- [PROBLEM REQUIREMENTS]
Nothing but the lines below between the line holding "Li3Gd(BO3)2 & P21/c" and the line holding "ScHf6N8 & Fm-3m", inclusive, should appear in the answer, each set down exactly.

====

Simulation summary

crystal & space group & method & result \\
\hline
Li3FeF6 & Pna21 & r2SCAN+U & single-axis rms displacement u$_{rms}$ (Li, 298 K) 0.127 Å; single-axis rms displacement u$_{rms}$ (Fe, 298 K) 0.083 Å; single-axis rms displacement u$_{rms}$ (F, 298 K) 0.109 Å \\
RbAu$_3$S$_2$ & P$\bar{3}$m1, no. 164 & r2SCAN+rVV10 & single-axis rms displacement u$_{rms}$ (Rb, 298 K) 0.198 Å; single-axis rms displacement u$_{rms}$ (Au, 298 K) 0.170 Å; single-axis rms displacement u$_{rms}$ (S, 298 K) 0.173 Å \\
Sm3MnAlS7 & P63 & r²SCAN & single-axis rms displacement u$_{rms}$ (Sm, 298 K) 0.090 Å; single-axis rms displacement u$_{rms}$ (Mn, 298 K) 0.099 Å; single-axis rms displacement u$_{rms}$ (Al, 298 K) 0.088 Å; single-axis rms displacement u$_{rms}$ (S, 298 K) 0.090 Å \\
LiBaAs & P-6m2 & r2SCAN+rVV10 & single-axis rms displacement u$_{rms}$ (Li, 298 K) 0.126 Å; single-axis rms displacement u$_{rms}$ (Ba, 298 K) 0.105 Å; single-axis rms displacement u$_{rms}$ (As, 298 K) 0.104 Å \\
GaMoF$_6$ & R$\bar{3}$, no. 148 & r2SCAN+U & single-axis rms displacement u$_{rms}$ (Ga, 298 K) 0.075 Å; single-axis rms displacement u$_{rms}$ (Mo, 298 K) 0.072 Å; single-axis rms displacement u$_{rms}$ (F, 298 K) 0.105 Å \\
Cr$_2$TiTe$_4$ & C2/m, no. 12 & r2SCAN+rVV10 & single-axis rms displacement u$_{rms}$ (Cr, 298 K) 0.089 Å; single-axis rms displacement u$_{rms}$ (Ti, 298 K) 0.089 Å; single-axis rms displacement u$_{rms}$ (Te, 298 K) 0.088 Å \\
orthorhombic sulfate of potash & - & r²SCAN & single-axis rms displacement u$_{rms}$ (K, 298 K) 0.133 Å; single-axis rms displacement u$_{rms}$ (S, 298 K) 0.103 Å; single-axis rms displacement u$_{rms}$ (O, 298 K) 0.148 Å \\
U(PO$_4$)Cl & Cmcm, no. 63 & r2SCAN+U & single-axis rms displacement u$_{rms}$ (U, 298 K) 0.073 Å; single-axis rms displacement u$_{rms}$ (P, 298 K) 0.075 Å; single-axis rms displacement u$_{rms}$ (O, 298 K) 0.105 Å; single-axis rms displacement u$_{rms}$ (Cl, 298 K) 0.134 Å \\
CrGeNbO$_6$ & P4$_2$nm, no. 102 & r2SCAN+U & single-axis rms displacement u$_{rms}$ (Cr, 298 K) 0.053 Å; single-axis rms displacement u$_{rms}$ (Ge, 298 K) 0.056 Å; single-axis rms displacement u$_{rms}$ (Nb, 298 K) 0.057 Å; single-axis rms displacement u$_{rms}$ (O, 298 K) 0.068 Å \\
YIr$_3$B$_2$ & P6/mmm, no. 191 & r²SCAN & single-axis rms displacement u$_{rms}$ (Y, 298 K) 0.082 Å; single-axis rms displacement u$_{rms}$ (Ir, 298 K) 0.072 Å; single-axis rms displacement u$_{rms}$ (B, 298 K) 0.085 Å \\
Tb$_2$Co(SO$_4$)$_2$(TeO$_3$)$_2$ & P$\bar{1}$, no. 2 & r2SCAN+U & single-axis rms displacement u$_{rms}$ (Tb, 298 K) 0.080 Å; single-axis rms displacement u$_{rms}$ (Co, 298 K) 0.083 Å; single-axis rms displacement u$_{rms}$ (Te, 298 K) 0.084 Å; single-axis rms displacement u$_{rms}$ (S, 298 K) 0.084 Å; single-axis rms displacement u$_{rms}$ (O, 298 K) 0.109 Å \\
CH$_5$ClNO$_3$PZn & P2$_1$/c, no. 14 & r2SCAN+rVV10 & single-axis rms displacement u$_{rms}$ (N, 298 K) 0.140 Å; single-axis rms displacement u$_{rms}$ (H, 298 K) 0.206 Å; single-axis rms displacement u$_{rms}$ (Zn, 298 K) 0.122 Å; single-axis rms displacement u$_{rms}$ (C, 298 K) 0.127 Å; single-axis rms displacement u$_{rms}$ (P, 298 K) 0.108 Å; single-axis rms displacement u$_{rms}$ (O, 298 K) 0.140 Å \\
double perovskite Dy$_2$NiMnO$_6$ & - & r2SCAN+U & single-axis rms displacement u$_{rms}$ (Dy, 298 K) 0.064 Å; single-axis rms displacement u$_{rms}$ (Ni, 298 K) 0.060 Å; single-axis rms displacement u$_{rms}$ (Mn, 298 K) 0.053 Å; single-axis rms displacement u$_{rms}$ (O, 298 K) 0.072 Å \\
MgCr$_2$SnSe$_6$ & R3, no. 146 & r²SCAN & single-axis rms displacement u$_{rms}$ (Mg, 298 K) 0.108 Å; single-axis rms displacement u$_{rms}$ (Cr, 298 K) 0.082 Å; single-axis rms displacement u$_{rms}$ (Sn, 298 K) 0.089 Å; single-axis rms displacement u$_{rms}$ (Se, 298 K) 0.088 Å \\
BiB3O6 & Pca21 & r²SCAN & single-axis rms displacement u$_{rms}$ (Bi, 298 K) 0.074 Å; single-axis rms displacement u$_{rms}$ (B, 298 K) 0.060 Å; single-axis rms displacement u$_{rms}$ (O, 298 K) 0.066 Å \\
BaTiTeO6 & P-31c & r²SCAN & single-axis rms displacement u$_{rms}$ (Ba, 298 K) 0.099 Å; single-axis rms displacement u$_{rms}$ (Ti, 298 K) 0.085 Å; single-axis rms displacement u$_{rms}$ (Te, 298 K) 0.073 Å; single-axis rms displacement u$_{rms}$ (O, 298 K) 0.098 Å \\
AsPO$_5$ & P2$_1$2$_1$2$_1$, no. 19 & r²SCAN & single-axis rms displacement u$_{rms}$ (As, 298 K) 0.054 Å; single-axis rms displacement u$_{rms}$ (P, 298 K) 0.057 Å; single-axis rms displacement u$_{rms}$ (O, 298 K) 0.077 Å \\
calcium nitride bromide & R$\bar{3}$m, no. 166 & r²SCAN & single-axis rms displacement u$_{rms}$ (Ca, 298 K) 0.085 Å; single-axis rms displacement u$_{rms}$ (N, 298 K) 0.087 Å; single-axis rms displacement u$_{rms}$ (Br, 298 K) 0.098 Å \\
NaSnN & P6$_3$mc, no. 186 & r2SCAN+rVV10 & single-axis rms displacement u$_{rms}$ (Na, 298 K) 0.114 Å; single-axis rms displacement u$_{rms}$ (Sn, 298 K) 0.079 Å; single-axis rms displacement u$_{rms}$ (N, 298 K) 0.087 Å \\
Ge$_5$F$_{12}$ & P2$_1$/c, no. 14 & r2SCAN+rVV10 & single-axis rms displacement u$_{rms}$ (Ge, 298 K) 0.133 Å; single-axis rms displacement u$_{rms}$ (F, 298 K) 0.152 Å \\
BiTiSbO$_6$ & P$\bar{3}$1c, no. 163 & r²SCAN & single-axis rms displacement u$_{rms}$ (Bi, 298 K) 0.090 Å; single-axis rms displacement u$_{rms}$ (Ti, 298 K) 0.077 Å; single-axis rms displacement u$_{rms}$ (Sb, 298 K) 0.064 Å; single-axis rms displacement u$_{rms}$ (O, 298 K) 0.085 Å \\
BeCdSn$_2$As$_4$ & I$\bar{4}$, no. 82 & r2SCAN+rVV10 & single-axis rms displacement u$_{rms}$ (Be, 298 K) 0.110 Å; single-axis rms displacement u$_{rms}$ (Cd, 298 K) 0.117 Å; single-axis rms displacement u$_{rms}$ (Sn, 298 K) 0.098 Å; single-axis rms displacement u$_{rms}$ (As, 298 K) 0.097 Å \\
Li3Gd(BO3)2 & P21/c & r²SCAN & single-axis rms displacement u$_{rms}$ (Li, 298 K) 0.108 Å; single-axis rms displacement u$_{rms}$ (Gd, 298 K) 0.071 Å; single-axis rms displacement u$_{rms}$ (B, 298 K) 0.078 Å; single-axis rms displacement u$_{rms}$ (O, 298 K) 0.089 Å \\
ScHf6N8 & Fm-3m & r²SCAN & single-axis rms displacement u$_{rms}$ (Sc, 298 K) 0.050 Å; single-axis rms displacement u$_{rms}$ (Hf, 298 K) 0.054 Å; single-axis rms displacement u$_{rms}$ (N, 298 K) 0.059 Å \\
NiAs-type MgTe & P63/mmc & r2SCAN+rVV10 & single-axis rms displacement u$_{rms}$ (Mg, 298 K) 0.123 Å; single-axis rms displacement u$_{rms}$ (Te, 298 K) 0.098 Å \\
LaAuOS & Cmme & r²SCAN & single-axis rms displacement u$_{rms}$ (La, 298 K) 0.079 Å; single-axis rms displacement u$_{rms}$ (Au, 298 K) 0.106 Å; single-axis rms displacement u$_{rms}$ (O, 298 K) 0.087 Å; single-axis rms displacement u$_{rms}$ (S, 298 K) 0.104 Å \\
ordered Mg$_{0.25}$Zn$_{0.75}$S & P$\bar{4}$3m, no. 215 & r²SCAN & single-axis rms displacement u$_{rms}$ (Mg, 298 K) 0.105 Å; single-axis rms displacement u$_{rms}$ (Zn, 298 K) 0.105 Å; single-axis rms displacement u$_{rms}$ (S, 298 K) 0.094 Å \\
La$_2$Si$_3$O$_9$ & P6$_3$/m, no. 176 & r²SCAN & single-axis rms displacement u$_{rms}$ (La, 298 K) 0.089 Å; single-axis rms displacement u$_{rms}$ (Si, 298 K) 0.077 Å; single-axis rms displacement u$_{rms}$ (O, 298 K) 0.104 Å \\
NiMnTi2O6 & R3 & r2SCAN+U & single-axis rms displacement u$_{rms}$ (Ni, 298 K) 0.067 Å; single-axis rms displacement u$_{rms}$ (Mn, 298 K) 0.074 Å; single-axis rms displacement u$_{rms}$ (Ti, 298 K) 0.063 Å; single-axis rms displacement u$_{rms}$ (O, 298 K) 0.073 Å \\
MgGa$_2$Te$_4$ & I$\bar{4}$, no. 82 & r2SCAN+rVV10 & single-axis rms displacement u$_{rms}$ (Mg, 298 K) 0.132 Å; single-axis rms displacement u$_{rms}$ (Ga, 298 K) 0.120 Å; single-axis rms displacement u$_{rms}$ (Te, 298 K) 0.118 Å \\
Li$_2$B$_2$O$_4$(OH)$_4$ & P2$_1$/c, no. 14 & r2SCAN+rVV10 & single-axis rms displacement u$_{rms}$ (Li, 298 K) 0.123 Å; single-axis rms displacement u$_{rms}$ (H, 298 K) 0.159 Å; single-axis rms displacement u$_{rms}$ (B, 298 K) 0.091 Å; single-axis rms displacement u$_{rms}$ (O, 298 K) 0.102 Å \\
Ba$_3$CaRu$_2$O$_9$ & P$\bar{3}$m1, no. 164 & r²SCAN & single-axis rms displacement u$_{rms}$ (Ba, 298 K) 0.081 Å; single-axis rms displacement u$_{rms}$ (Ca, 298 K) 0.065 Å; single-axis rms displacement u$_{rms}$ (Ru, 298 K) 0.054 Å; single-axis rms displacement u$_{rms}$ (O, 298 K) 0.089 Å \\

====

- [RESPONSE TO THE EXERCISE]
Li3Gd(BO3)2 & P21/c & r²SCAN & single-axis rms displacement u$_{rms}$ (Li, 298 K) 0.108 Å; single-axis rms displacement u$_{rms}$ (Gd, 298 K) 0.071 Å; single-axis rms displacement u$_{rms}$ (B, 298 K) 0.078 Å; single-axis rms displacement u$_{rms}$ (O, 298 K) 0.089 Å \\
ScHf6N8 & Fm-3m & r²SCAN & single-axis rms displacement u$_{rms}$ (Sc, 298 K) 0.050 Å; single-axis rms displacement u$_{rms}$ (Hf, 298 K) 0.054 Å; single-axis rms displacement u$_{rms}$ (N, 298 K) 0.059 Å \\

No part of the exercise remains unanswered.